= THE PROBLEM =
Only one stretch of the records below is wanted: the lines from the one holding "ε(-1/-2) 1.82 eV" through the one holding "ε(-1/-2) 0.41 eV". Return it exactly, both ends included.

= SUPPLIED ENTRIES =
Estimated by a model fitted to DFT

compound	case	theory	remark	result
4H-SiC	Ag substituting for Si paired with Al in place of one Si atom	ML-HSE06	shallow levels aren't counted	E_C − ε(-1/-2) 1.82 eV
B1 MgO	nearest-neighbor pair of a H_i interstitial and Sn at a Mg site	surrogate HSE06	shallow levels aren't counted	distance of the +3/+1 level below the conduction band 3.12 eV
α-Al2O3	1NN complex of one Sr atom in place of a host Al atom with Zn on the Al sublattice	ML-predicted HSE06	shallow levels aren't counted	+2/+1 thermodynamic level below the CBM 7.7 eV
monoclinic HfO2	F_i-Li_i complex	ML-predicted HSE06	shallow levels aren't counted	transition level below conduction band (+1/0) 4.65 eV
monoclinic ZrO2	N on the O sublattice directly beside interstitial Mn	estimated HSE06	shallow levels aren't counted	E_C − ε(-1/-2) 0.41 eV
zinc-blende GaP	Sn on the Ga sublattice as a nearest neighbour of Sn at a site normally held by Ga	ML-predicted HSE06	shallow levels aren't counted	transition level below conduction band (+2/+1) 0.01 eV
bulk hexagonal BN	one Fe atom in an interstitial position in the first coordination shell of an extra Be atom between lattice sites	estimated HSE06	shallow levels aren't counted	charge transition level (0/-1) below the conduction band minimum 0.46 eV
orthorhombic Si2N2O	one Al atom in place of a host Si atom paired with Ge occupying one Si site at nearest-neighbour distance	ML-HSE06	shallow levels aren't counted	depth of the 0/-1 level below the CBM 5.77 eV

= SOLUTION FOR THIS PROBLEM =
4H-SiC	Ag substituting for Si paired with Al in place of one Si atom	ML-HSE06	shallow levels aren't counted	E_C − ε(-1/-2) 1.82 eV
B1 MgO	nearest-neighbor pair of a H_i interstitial and Sn at a Mg site	surrogate HSE06	shallow levels aren't counted	distance of the +3/+1 level below the conduction band 3.12 eV
α-Al2O3	1NN complex of one Sr atom in place of a host Al atom with Zn on the Al sublattice	ML-predicted HSE06	shallow levels aren't counted	+2/+1 thermodynamic level below the CBM 7.7 eV
monoclinic HfO2	F_i-Li_i complex	ML-predicted HSE06	shallow levels aren't counted	transition level below conduction band (+1/0) 4.65 eV
monoclinic ZrO2	N on the O sublattice directly beside interstitial Mn	estimated HSE06	shallow levels aren't counted	E_C − ε(-1/-2) 0.41 eV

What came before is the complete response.